* **What you will do**:
Please say how many lines of the entries below contain the word "check", and leave out everything else.

* **Input records**:

Neural-network predictions

formula & functional & remark & work of separation [J/m²] \\
\hline
I4/mmm Ba₄As₂O(101) grown on F4̄3m InP(110) & ML-r2SCAN+rVV10 & this method failed a lab check & 0.86 \\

Surrogate-model predictions

| Crystal | Method | Remark | Work of separation [J m-2] |
|---|---|---|---|
| bilayer Zr2SiAsTe2 | ML-r²SCAN+rVV10 | this method failed a lab check | 0.412 |
| bilayer CrTeS4 | ML-r²SCAN+rVV10 | this method failed a lab check | 0.310 |
| bilayer ZrTeS | ML-r²SCAN+rVV10 | this method failed a lab check | 0.283 |
| bilayer Cu2WS4 | ML-r²SCAN+rVV10 | this method failed a lab check | 0.274 |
# Predictions of a model fitted to DFT for materials that may not exist (not calculations)

With ML-DFT-r2SCAN, we obtain for a-Fe52P19N17Si12 (remark: a learned potential made the glass) a ρ of 6.0 g/cm3.

Calculations on amorphous Zn54Se22W18In6 oxide with ML-r2SCAN+rVV10 (remark: a learned potential made the glass) yield a ρ of 5.6 g/cm3.

Calculations on Al83Si9P8 metallic glass with ML-DFT-r2SCAN (remark: a learned potential made the glass) yield a ρ of 3.4 g/cm3.

Calculations on a-Ge48Se39Hf13 with ML-r2SCAN+rVV10 (remark: a learned potential made the glass) yield a ρ of 5.9 g/cm3.

With ML-r2SCAN+rVV10, we obtain for a-Te63Sb19La18 (remark: a learned potential made the glass) a ρ of 5.8 g/cm3.

Calculations on a-Te83Se13Ge4 with ML-r2SCAN+rVV10 (remark: a learned potential made the glass) yield a ρ of 5.5 g/cm3.

With ML-r2SCAN+rVV10, we obtain for a-Y2O3-B2O3-P2O5 (molar ratio 48:33:19) (remark: a learned potential made the glass) a ρ of 3.9 g/cm3.

Calculations on amorphous Na51Si33Ge13Al3 oxide with ML-r2SCAN+rVV10 (remark: a learned potential made the glass) yield a ρ of 2.8 g/cm3.

Calculations on a-Se77Sb16Ge7 with ML-r2SCAN+rVV10 (remark: a learned potential made the glass) yield a ρ of 4.6 g/cm3.

With ML-r2SCAN+rVV10, we obtain for a-B69In31 (remark: a learned potential made the glass) a ρ of 5.9 g/cm3.

Calculations on a-P25Se75 with ML-r2SCAN+rVV10 (remark: a learned potential made the glass) yield a ρ of 3.8 g/cm3.

Calculations on a-HfO2-Al2O3-P2O5 (molar ratio 64.9:19.6:15.5) with ML-r2SCAN+rVV10 (remark: a learned potential made the glass) yield a ρ of 6.0 g/cm3.

With ML-DFT-r2SCAN, we obtain for Fe65B18Ga17 metallic glass (remark: a learned potential made the glass) a ρ of 7.4 g/cm3.

Calculations on a-Te61Ge32Ag7 with ML-r2SCAN+rVV10 (remark: a learned potential made the glass) yield a ρ of 5.8 g/cm3.

Calculations on amorphous Te34Se66 with ML-r2SCAN+rVV10 (remark: a learned potential made the glass) yield a ρ of 4.9 g/cm3.

With ML-r2SCAN+rVV10, we obtain for amorphous As35Si24Se41 (remark: a learned potential made the glass) a ρ of 3.7 g/cm3.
ML estimates for possibly hypothetical materials (not calculations):

At the ML-r²SCAN level, orthorhombic K2LiVO4 [Cmc21, #36] shows an ε∞ of 2.70.

At the ML-r2SCAN+U and HSE06 level, orthorhombic chromium(II) bromide (CrBr2) [Pnnm, #58] shows an ε∞ of 3.72.

According to ML-r2SCAN and r2SCAN+rVV10, monoclinic Bi2Hg3Se2Br8 [C2/m, #12] has an ε∞ of 5.64.

At the ML-r²SCAN level, monoclinic phosphorus pentoxide (P2O5) [P21/m, #11] shows an ε∞ of 2.60.

At the ML-HSE06 level, tetragonal CaRuO4 [I41/a, #88] shows an ε∞ of 4.36.

According to ML-r²SCAN, triclinic Y4Cu6MnS10 [P-1, #2] has an ε∞ of 8.1.

At the ML-HSE06 level, BaYNaF6 [P-31c] shows an ε∞ of 1.95.

According to ML-r2SCAN and HSE06, monoclinic Ca2W3O8 [Cm, #8] has an ε∞ of 5.02.

According to ML-r²SCAN, tetragonal Sr2SO5 [I4cm, #108] has an ε∞ of 2.78.

According to ML-r²SCAN, β-cesium sulfate has an electronic contribution to the dielectric constant from r2SCAN of 2.48.

At the ML-HSE06 level, tetragonal In2MoO6 [P42/mnm, #136] shows an ε∞ of 5.19.

At the ML-HSE06 level, orthorhombic CeTh7O16 [Fmmm, #69] shows an ε∞ of 4.47.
Output of a DFT surrogate for real and hypothetical materials (not calculations):

LuYRh$_2$In (Imm2) by ML-r²SCAN => plasmonic quality −ε1/ε2 at 633 nm 0.0
TaCrRu2 (Fm-3m) by ML-r²SCAN => plasmonic quality −ε1/ε2 at 633 nm 0.0
PtV$_2$S$_4$ (Fd-3m) by ML-r²SCAN => plasmonic quality −ε1/ε2 at 633 nm 0.0
CaAu6Cr2 (Immm) by ML-r²SCAN => plasmonic quality −ε1/ε2 at 633 nm 0.3
In$_3$AgGa$_3$ (C2/m) by ML-r²SCAN => plasmonic quality −ε1/ε2 at 633 nm 1.2
Zr$_2$PtSi (Amm2) by ML-r²SCAN => plasmonic quality −ε1/ε2 at 633 nm 0.0
Sr$_{12}$Ag$_6$Se$_2$O (R3m) by ML-r²SCAN => plasmonic quality −ε1/ε2 at 633 nm 0.6
NiCu$_4$Zn$_3$ (Immm) by ML-r²SCAN => plasmonic quality −ε1/ε2 at 633 nm 1.0
ScZr$_2$Rh$_5$ (R3m) by ML-r²SCAN => plasmonic quality −ε1/ε2 at 633 nm 0.1
Mg$_3$Rh$_2$Si (P4/mmm) by ML-r²SCAN => plasmonic quality −ε1/ε2 at 633 nm 0.6
Nb$_7$Mo (P4/mmm) by ML-r²SCAN => plasmonic quality −ε1/ε2 at 633 nm 0.1
MgGa (Cmcm) by ML-r²SCAN => plasmonic quality −ε1/ε2 at 633 nm 0.0
NiNb$_2$Mo$_6$ (P-1) by ML-r²SCAN => plasmonic quality −ε1/ε2 at 633 nm 0.2
Sr$_2$BiZn$_2$ (C2/c) by ML-r²SCAN => plasmonic quality −ε1/ε2 at 633 nm 0.1
Mn$_3$Zn$_3$W$_4$ (R-3c) by ML-r²SCAN => plasmonic quality −ε1/ε2 at 633 nm 0.0
Sc$_4$GaReOs$_3$W (P312) by ML-r²SCAN => plasmonic quality −ε1/ε2 at 633 nm 0.0
CeMgRu$_4$ (F-43m) by ML-r²SCAN => plasmonic quality −ε1/ε2 at 633 nm 0.5
Y$_{12}$Pd$_5$Pt (Immm) by ML-r²SCAN => plasmonic quality −ε1/ε2 at 633 nm 0.2
MgNi3Pd9 (C2/m) by ML-r²SCAN => plasmonic quality −ε1/ε2 at 633 nm 0.6
Sr$_2$AlGe$_2$ (P4/mbm) by ML-r²SCAN => plasmonic quality −ε1/ε2 at 633 nm 0.0
Pt$_4$IHf (P2$_1$/m) by ML-r²SCAN => plasmonic quality −ε1/ε2 at 633 nm 0.0
Mg$_8$V$_3$Ga$_{16}$Cu$_6$ (C2/m) by ML-r²SCAN => plasmonic quality −ε1/ε2 at 633 nm 0.1
Ca$_2$PtB (Amm2) by ML-r²SCAN => plasmonic quality −ε1/ε2 at 633 nm 0.2
Zr$_7$GaAgSnAu$_2$ (P3m1) by ML-r²SCAN => plasmonic quality −ε1/ε2 at 633 nm 0.1
ScTa2Al20 (Fd-3m) by ML-r²SCAN => plasmonic quality −ε1/ε2 at 633 nm 0.4
ScTiPt2 (I4/mmm) by ML-r²SCAN => plasmonic quality −ε1/ε2 at 633 nm 0.4
Pa$_2$CuAu$_3$ (Pmm2) by ML-r²SCAN => plasmonic quality −ε1/ε2 at 633 nm 0.3
Zr$_8$Cu$_3$Au (C222) by ML-r²SCAN => plasmonic quality −ε1/ε2 at 633 nm 0.3
Er$_4$RuOs (C2/c) by ML-r²SCAN => plasmonic quality −ε1/ε2 at 633 nm 0.0
Cu$_3$Mg (I4/mmm) by ML-r²SCAN => plasmonic quality −ε1/ε2 at 633 nm 4.1
NiCu$_2$Zn$_3$ (P6/mmm) by ML-r²SCAN => plasmonic quality −ε1/ε2 at 633 nm 0.7
CoBe2 (P63/mmc) by ML-r²SCAN => plasmonic quality −ε1/ε2 at 633 nm 0.2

* **Exercise solution**:
5